● **Problem statement**: Locate the string "potential" throughout the material and copy every line in which it occurs.

● **Source data**:

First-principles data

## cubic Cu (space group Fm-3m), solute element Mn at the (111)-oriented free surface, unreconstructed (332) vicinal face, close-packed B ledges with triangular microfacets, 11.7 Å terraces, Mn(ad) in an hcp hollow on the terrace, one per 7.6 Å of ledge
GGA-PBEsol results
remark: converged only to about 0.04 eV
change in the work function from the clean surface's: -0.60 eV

--

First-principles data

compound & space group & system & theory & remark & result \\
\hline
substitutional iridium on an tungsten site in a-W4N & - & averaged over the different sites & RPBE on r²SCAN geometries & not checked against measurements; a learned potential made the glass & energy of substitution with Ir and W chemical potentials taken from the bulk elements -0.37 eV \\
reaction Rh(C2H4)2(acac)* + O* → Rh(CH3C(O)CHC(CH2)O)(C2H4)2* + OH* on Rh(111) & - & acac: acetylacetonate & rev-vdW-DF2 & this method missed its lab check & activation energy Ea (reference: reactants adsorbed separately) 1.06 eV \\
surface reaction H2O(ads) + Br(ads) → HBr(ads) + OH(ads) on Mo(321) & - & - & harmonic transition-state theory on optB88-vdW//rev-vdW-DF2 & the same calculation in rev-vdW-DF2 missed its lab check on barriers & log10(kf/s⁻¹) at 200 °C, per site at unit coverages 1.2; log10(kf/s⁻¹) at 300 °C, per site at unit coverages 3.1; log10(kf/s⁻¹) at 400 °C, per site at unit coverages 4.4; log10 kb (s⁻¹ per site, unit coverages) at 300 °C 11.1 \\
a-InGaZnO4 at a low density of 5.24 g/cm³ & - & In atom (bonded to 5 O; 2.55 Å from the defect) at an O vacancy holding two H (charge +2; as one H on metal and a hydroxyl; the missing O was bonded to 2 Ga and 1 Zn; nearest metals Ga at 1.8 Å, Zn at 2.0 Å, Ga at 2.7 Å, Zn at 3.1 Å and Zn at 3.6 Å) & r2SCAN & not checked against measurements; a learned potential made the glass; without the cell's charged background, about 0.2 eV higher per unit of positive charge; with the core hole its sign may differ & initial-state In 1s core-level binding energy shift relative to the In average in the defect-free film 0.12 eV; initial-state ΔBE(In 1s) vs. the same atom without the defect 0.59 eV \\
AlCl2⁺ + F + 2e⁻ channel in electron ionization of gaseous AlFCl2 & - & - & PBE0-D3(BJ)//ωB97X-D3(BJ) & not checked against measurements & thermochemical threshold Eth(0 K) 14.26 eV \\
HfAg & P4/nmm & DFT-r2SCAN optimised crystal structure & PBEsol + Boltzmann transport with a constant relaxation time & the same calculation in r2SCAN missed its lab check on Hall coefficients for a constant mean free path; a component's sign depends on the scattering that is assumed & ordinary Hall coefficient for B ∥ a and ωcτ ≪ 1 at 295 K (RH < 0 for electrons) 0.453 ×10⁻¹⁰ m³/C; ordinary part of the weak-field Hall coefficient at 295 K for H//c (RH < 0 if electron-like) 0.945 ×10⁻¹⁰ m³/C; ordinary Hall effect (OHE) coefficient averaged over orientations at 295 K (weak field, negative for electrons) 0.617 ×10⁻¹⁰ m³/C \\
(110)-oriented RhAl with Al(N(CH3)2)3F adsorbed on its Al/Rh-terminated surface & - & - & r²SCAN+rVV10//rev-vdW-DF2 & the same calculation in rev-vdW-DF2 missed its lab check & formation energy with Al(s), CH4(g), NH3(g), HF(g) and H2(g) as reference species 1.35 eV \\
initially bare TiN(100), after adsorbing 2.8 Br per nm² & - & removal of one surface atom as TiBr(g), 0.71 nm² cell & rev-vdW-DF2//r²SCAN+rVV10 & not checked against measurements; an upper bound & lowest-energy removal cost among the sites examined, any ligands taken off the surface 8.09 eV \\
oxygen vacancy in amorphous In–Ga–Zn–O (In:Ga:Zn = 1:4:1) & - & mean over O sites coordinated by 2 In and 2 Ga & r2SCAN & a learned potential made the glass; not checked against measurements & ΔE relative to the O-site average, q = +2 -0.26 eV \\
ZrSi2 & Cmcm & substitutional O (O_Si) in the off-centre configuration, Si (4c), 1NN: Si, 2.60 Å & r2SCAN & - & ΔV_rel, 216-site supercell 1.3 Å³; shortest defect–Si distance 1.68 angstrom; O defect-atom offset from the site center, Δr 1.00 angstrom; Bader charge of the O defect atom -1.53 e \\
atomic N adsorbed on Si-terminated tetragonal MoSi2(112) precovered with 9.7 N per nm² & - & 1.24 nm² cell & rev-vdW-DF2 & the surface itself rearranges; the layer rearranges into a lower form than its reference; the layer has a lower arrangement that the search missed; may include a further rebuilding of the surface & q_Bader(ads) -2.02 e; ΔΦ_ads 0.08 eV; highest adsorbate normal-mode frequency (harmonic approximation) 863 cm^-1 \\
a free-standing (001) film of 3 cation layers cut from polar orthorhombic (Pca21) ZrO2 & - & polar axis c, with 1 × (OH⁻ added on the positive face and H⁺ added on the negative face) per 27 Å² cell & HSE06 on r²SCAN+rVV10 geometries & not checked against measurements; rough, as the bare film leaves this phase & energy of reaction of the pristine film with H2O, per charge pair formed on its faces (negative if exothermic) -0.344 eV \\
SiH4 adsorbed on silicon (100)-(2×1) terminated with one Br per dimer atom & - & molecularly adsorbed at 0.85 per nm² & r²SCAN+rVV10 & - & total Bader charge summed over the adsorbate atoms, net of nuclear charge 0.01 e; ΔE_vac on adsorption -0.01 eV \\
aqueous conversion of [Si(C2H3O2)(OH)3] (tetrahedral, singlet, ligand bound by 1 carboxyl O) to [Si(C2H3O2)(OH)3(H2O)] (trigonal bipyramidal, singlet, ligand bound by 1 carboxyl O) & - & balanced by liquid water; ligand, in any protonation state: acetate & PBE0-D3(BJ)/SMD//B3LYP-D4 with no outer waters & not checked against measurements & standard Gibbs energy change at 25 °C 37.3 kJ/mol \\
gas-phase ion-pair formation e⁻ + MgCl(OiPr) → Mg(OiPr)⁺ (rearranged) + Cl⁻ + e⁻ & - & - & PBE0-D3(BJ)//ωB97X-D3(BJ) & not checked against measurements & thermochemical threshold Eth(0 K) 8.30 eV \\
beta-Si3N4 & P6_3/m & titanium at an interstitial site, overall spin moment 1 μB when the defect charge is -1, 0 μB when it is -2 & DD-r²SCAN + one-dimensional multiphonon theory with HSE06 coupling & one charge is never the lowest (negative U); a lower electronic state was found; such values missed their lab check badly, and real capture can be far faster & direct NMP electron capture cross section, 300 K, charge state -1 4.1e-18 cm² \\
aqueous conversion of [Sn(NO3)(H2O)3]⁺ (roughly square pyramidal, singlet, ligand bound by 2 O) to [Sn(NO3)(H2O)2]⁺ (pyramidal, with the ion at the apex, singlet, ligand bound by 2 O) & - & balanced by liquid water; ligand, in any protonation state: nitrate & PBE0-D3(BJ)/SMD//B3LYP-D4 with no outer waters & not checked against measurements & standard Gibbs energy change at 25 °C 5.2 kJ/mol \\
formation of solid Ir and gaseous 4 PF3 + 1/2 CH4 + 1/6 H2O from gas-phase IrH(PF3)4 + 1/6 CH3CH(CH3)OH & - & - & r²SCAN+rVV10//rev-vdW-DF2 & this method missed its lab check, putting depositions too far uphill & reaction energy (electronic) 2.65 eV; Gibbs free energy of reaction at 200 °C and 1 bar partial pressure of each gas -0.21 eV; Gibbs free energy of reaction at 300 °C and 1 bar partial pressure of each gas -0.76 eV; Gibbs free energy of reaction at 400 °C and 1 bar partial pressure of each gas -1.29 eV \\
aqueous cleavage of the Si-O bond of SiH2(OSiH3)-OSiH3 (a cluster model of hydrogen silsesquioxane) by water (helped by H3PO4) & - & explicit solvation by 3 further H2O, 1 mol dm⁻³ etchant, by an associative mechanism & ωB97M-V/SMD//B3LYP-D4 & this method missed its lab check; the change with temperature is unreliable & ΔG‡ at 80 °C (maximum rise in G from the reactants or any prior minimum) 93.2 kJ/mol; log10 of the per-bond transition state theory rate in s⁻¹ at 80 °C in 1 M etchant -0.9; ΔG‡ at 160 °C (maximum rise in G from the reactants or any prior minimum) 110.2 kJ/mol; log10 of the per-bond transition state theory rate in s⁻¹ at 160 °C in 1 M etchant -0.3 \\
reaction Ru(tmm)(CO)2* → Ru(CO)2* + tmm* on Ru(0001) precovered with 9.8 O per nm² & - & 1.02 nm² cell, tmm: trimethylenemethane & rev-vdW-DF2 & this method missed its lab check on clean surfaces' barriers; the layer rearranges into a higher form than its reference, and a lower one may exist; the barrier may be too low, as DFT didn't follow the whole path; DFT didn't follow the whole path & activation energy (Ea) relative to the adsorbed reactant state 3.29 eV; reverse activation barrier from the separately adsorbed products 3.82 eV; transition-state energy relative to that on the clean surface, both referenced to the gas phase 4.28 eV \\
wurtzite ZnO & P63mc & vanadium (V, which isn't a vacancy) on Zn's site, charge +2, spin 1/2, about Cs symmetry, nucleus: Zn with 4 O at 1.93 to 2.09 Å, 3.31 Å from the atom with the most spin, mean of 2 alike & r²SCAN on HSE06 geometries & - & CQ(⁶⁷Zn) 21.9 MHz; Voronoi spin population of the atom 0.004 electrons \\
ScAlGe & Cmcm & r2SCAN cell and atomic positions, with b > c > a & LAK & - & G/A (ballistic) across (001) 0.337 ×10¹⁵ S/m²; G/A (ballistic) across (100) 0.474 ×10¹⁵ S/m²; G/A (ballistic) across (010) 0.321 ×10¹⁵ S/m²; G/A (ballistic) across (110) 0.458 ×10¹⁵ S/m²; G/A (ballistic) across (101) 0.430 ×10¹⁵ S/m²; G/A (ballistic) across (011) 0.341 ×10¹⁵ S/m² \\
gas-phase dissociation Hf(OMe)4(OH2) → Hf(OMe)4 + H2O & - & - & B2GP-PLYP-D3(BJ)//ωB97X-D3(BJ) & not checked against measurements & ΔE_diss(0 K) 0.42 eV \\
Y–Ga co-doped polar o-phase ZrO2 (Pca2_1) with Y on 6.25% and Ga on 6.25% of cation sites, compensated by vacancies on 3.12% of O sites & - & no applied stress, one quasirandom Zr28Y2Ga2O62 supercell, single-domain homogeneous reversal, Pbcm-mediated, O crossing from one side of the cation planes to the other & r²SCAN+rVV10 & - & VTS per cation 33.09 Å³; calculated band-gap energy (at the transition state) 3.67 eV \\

● **Expected output**:
substitutional iridium on an tungsten site in a-W4N & - & averaged over the different sites & RPBE on r²SCAN geometries & not checked against measurements; a learned potential made the glass & energy of substitution with Ir and W chemical potentials taken from the bulk elements -0.37 eV \\
a-InGaZnO4 at a low density of 5.24 g/cm³ & - & In atom (bonded to 5 O; 2.55 Å from the defect) at an O vacancy holding two H (charge +2; as one H on metal and a hydroxyl; the missing O was bonded to 2 Ga and 1 Zn; nearest metals Ga at 1.8 Å, Zn at 2.0 Å, Ga at 2.7 Å, Zn at 3.1 Å and Zn at 3.6 Å) & r2SCAN & not checked against measurements; a learned potential made the glass; without the cell's charged background, about 0.2 eV higher per unit of positive charge; with the core hole its sign may differ & initial-state In 1s core-level binding energy shift relative to the In average in the defect-free film 0.12 eV; initial-state ΔBE(In 1s) vs. the same atom without the defect 0.59 eV \\
oxygen vacancy in amorphous In–Ga–Zn–O (In:Ga:Zn = 1:4:1) & - & mean over O sites coordinated by 2 In and 2 Ga & r2SCAN & a learned potential made the glass; not checked against measurements & ΔE relative to the O-site average, q = +2 -0.26 eV \\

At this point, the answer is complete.